* [Task requirements]
Report how many lines of the material below contain the string "volume". The reply is that number and no more.

* [Data extracts]
Calculations on Ga₃AlPAs₃ (Pmm2) (under uniaxial strain of -1.5% in the [100] direction) with HSE yield a computed smallest direct gap of 1.846 eV, an energy relative to the unstrained cell of 2.110 meV/atom and a uniaxial stress, positive in tension of -1.966 GPa.

With PBEsol+DMFT, we obtain for Mn₂Co₃Al (Cmmm) (under uniaxial strain of -0.5% in the [001] direction) a largest lasting moment of a d shell in the paramagnet of 3.148 μB and a largest instantaneous moment of a d shell of 3.394 μB.

With SCAN, we obtain for an isolated sheet of InGa₂TeSe₂ (+3% in-plane uniaxial strain perpendicular to the shortest lattice vector, other dimensions fixed) a computed smallest direct gap of 1.381 eV.

Calculations on Nb₃MoN₄ (P-6m2) with rev-vdW-DF2 yield a density of states within about 0.2 eV of the Fermi level of 0.283 states/eV per atom.

Calculations on Ag₄In (R-3m) with DFT-LDA yield a volume of 17.3 Å³ per atom.

With r²SCAN, we obtain for NiPtBi3 (P21/m) (at 2 GPa) a lattice constant a of 7.557 Å, a lattice constant b of 4.012 Å, a lattice constant c of 7.591 Å, a density of 12.80 g/cm³, a mean distance to the nearest neighbour of 2.719 Å and a shortest distance from Pt to its first shell of neighbours of 2.796 Å.

Calculations on C₄H₁₀Se (P2₁) (under an applied pressure of 3 GPa) with rVV10 yield a hole mass (harmonic mean over directions) of 3.997 m_e.

Calculations on UWB₄ (Cmmm) with DFT-LDA yield a largest spin moment on one atom of 0.000 μB.

Calculations on FeGa3 (P42/mnm) (-1.5% uniaxial strain along [100]) with AM05 yield a computed band gap of 0.40 eV.

With GGA-PBEsol, we obtain for PbSn₂ZnTe₄ (P4mm) (under an applied pressure of 4 GPa) a density of states within about 0.2 eV of the Fermi level of 0.241 states/eV per atom.

Calculations on L12 ZrIr3 (Pm-3m) (at 2 GPa) with HSE yield a computed band gap of 0.00 eV.

With mBJ, we obtain for CS2 (Cmce) (at 2 GPa) a mean electron effective mass of 1.35 electron masses.

With r²SCAN, we obtain for Co₃Pt₄Cu₅ (P3m1) (under uniaxial strain of +1.5% in the [11-20] direction) a volume of 13.0 Å³ per atom.

With SCAN, we obtain for Cu₄Al₂InBS₈ (C2) ((001) in-plane biaxial strain of +0.5%) a hole mass (harmonic mean over directions) of 0.919 m_e.

Calculations on Ag5Zn3 (P4/mmm) with r²SCAN yield a density of states within about 0.2 eV of the Fermi level of 0.246 states/eV per atom.

Calculations on Co₂In₂SnSb (R3m) with r²SCAN yield an elastic constant C33 of 148.3 GPa, an elastic constant C44 of 48.20 GPa, a Poisson's ratio (Hill average) of 0.328, a longitudinal speed of sound in a polycrystal of 4.255 km/s, a transverse speed of sound in a polycrystal of 2.155 km/s and an elastic Debye temperature of 268.0 K.

With vdW-DF2, we obtain for Zr₅NbC₂As₂ (Amm2) a computed band gap of 0.00 eV.

With r²SCAN-L, we obtain for KNbO3 (Amm2) (+3% shear strain between [001] and [100]) (remark: doubtful: the cells may differ in a second way, such as a distortion that only some of them made, so their differences needn't come from the stated change) a mean electron effective mass of 0.59 electron masses.

With PBEsol+D3(BJ), we obtain for wurtzite CdSe (P6₃mc) ([11-20]–[0001] shear strain: +6.75%) a hole mass (harmonic mean over directions) of 0.191 m_e, an energy relative to the unstrained cell of 3.828 meV/atom and a shear stress of 0.664 GPa. In experiments on unstrained CdSe (P63mc), the hole mass is 0.6 m_e.

Calculations on CuHgAlSe3 (Cm) with HSE yield a mean distance from the Hg site to its 4 nearest neighbours of 2.670 Å.

Calculations on ZrTi₃Si₃Ge (Pm) ([100]–[010] shear strain: +3.6%) with HSE yield a density of states within about 0.2 eV of the Fermi level of 0.249 states/eV per atom.

Calculations on Fe₆PtPd (C2/m) (C2/m ordered phase) with HSE yield a computed band gap of 0.00 eV.

Calculations on ScRuIn₅ (P4/mmm) with GGA-PBEsol yield a volume of 21.4 Å³ per atom.

Calculations on EuNiGa₆ (P4/mmm) with r²SCAN yield a bulk modulus of 81 GPa.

* [Answer to this task]
3